Task directions:
Lines with the word "Crystal" are the ones wanted. Copy each of them from the entries below.

[Entries taken from a collection]
Estimated by a model fitted to DFT

Task: estimate the ML-predicted HSE06 result for the Mn_Al–Cl_i complex in 2H-aluminum nitride (remark: shallow levels aren't counted).
Answer: (0/-1) thermodynamic transition level above the valence band edge 3.65 eV

Q: What does ML-estimated HSE06 give for the Ge_Zn–Cu_i complex in zincite (zinc oxide) (remark: shallow levels aren't counted)?
A: The (+1/0) thermodynamic transition level above the valence band edge is 2.51 eV.

Q: What does ML-predicted HSE06 give for the Lu_Hf–Mo_Hf complex in polar orthorhombic hafnia in No. 29 (remark: shallow levels aren't counted)?
A: The (0/-1) thermodynamic transition level above the valence band edge is 3.41 eV.

Task: estimate the surrogate HSE06 result for the Hf_Si–S_O complex in alpha-quartz silica in No. 154 (remark: shallow levels aren't counted).
Answer: (+2/+1) thermodynamic transition level above the valence band edge 1.23 eV

Task: estimate the ML-predicted HSE06 result for the F_N–V_B complex in h-boron nitride (remark: shallow levels aren't counted).
Answer: (0/-1) thermodynamic transition level above the valence band edge 2.53 eV

Q: What does ML-predicted HSE06 give for Te on O's site next to interstitial Ni in wurtzite BeO in P63mc (remark: shallow levels aren't counted)?
A: The (+2/+1) thermodynamic transition level above the valence band edge is 3.18 eV.

Task: estimate the ML-estimated HSE06 result for Cl on O's site next to Lu on Al's site in α-Al2O3 in R-3c (remark: shallow levels aren't counted).
Answer: (+2/+1) thermodynamic transition level above the valence band edge 0.28 eV

Q: What does surrogate HSE06 give for the N_O–Sr_In complex in bixbyite indium(III) oxide in No. 206 (remark: shallow levels aren't counted)?
A: The (+1/-1) thermodynamic transition level above the valence band edge is 2.22 eV.

Q: What does estimated HSE06 give for the Sb_Hf–Ta_Hf complex in monoclinic ordered Hf0.5Zr0.5O2 in No. 7 (an ordered alloy) (remark: shallow levels aren't counted)?
A: The (-1/-2) thermodynamic transition level above the valence band edge is 5.17 eV.

Task: estimate the ML-estimated HSE06 result for As on Ge's site next to Li on Ge's site in α-quartz GeO2 in P3121 (remark: shallow levels aren't counted).
Answer: (0/-1) thermodynamic transition level above the valence band edge 2.61 eV

Q: What does surrogate HSE06 give for the Se_S–Cu_i complex in molybdenite (molybdenum disulphide) in No. 194 (remark: shallow levels aren't counted)?
A: The (0/-1) thermodynamic transition level above the valence band edge is 1.38 eV.

Task: estimate the surrogate HSE06 result for the As_Si–Co_i complex in 4H-silicon carbide in No. 186 (remark: shallow levels aren't counted).
Answer: (+2/+1) thermodynamic transition level above the valence band edge 1.86 eV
Estimates for ideal, clean interfaces

formula; functional; interface separation energy [J/m²]
InAs(100)/Na3OCl(100) junction; ML-estimated r2SCAN+rVV10; 1.41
Estimated by a model fitted to DFT

Crystal  Method  Work of separation [J/m²]
Cmce CoGe2(111) deposited on Pm-3m ZrRu(111)  ML-estimated r2SCAN+rVV10  3.88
Machine-learning estimates, not calculations

Crystal  Method  Remark  W_sep [J m⁻²]
LaPd3(100)/Ba2ZnO3(001) interface  ML-r2SCAN+rVV10  this method failed a lab check: work of separation  1.14
R-3m Bi2GeTe4(0001) on I4/mcm BaTe2(100)  ML-r2SCAN+rVV10  -  0.37
SrSb2O6(10-11)/GaF3(01-12) interface  ML-r2SCAN+rVV10  -  1.09
LaS(100)/KCuO2(010) interface  ML-r2SCAN+rVV10  this method failed a lab check: work of separation  2.69
Pnma Ni2Si(100) on Cmcm BaPd(010)  ML-r2SCAN+rVV10  -  1.81
Fd-3m LaRu2(100) on Cmc21 Y3GaO6(110)  ML-r2SCAN+rVV10  this method failed a lab check: work of separation  1.67
Pm-3n V3Sn(100) on R3m InSe(0001)  ML-r2SCAN+rVV10  this method failed a lab check: work of separation  1.48
ScRh3(100)/CoPt(001) interface  ML-r2SCAN+rVV10  -  5.63
P41212 Ti5Si4(001) on Pm-3m NbIr3(111)  ML-r2SCAN+rVV10  -  4.3
Nb(110)/CaZrO3(001)  ML-r2SCAN+rVV10  this method failed a lab check: a work of adhesion's change between two substrates  1.96
Sn(110)/W2B(211) interface  ML-r2SCAN+rVV10  -  2.79
Ti(10-10)/YGe3(010) interface  ML-r2SCAN+rVV10  -  4.18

Response box:
Crystal  Method  Work of separation [J/m²]
Crystal  Method  Remark  W_sep [J m⁻²]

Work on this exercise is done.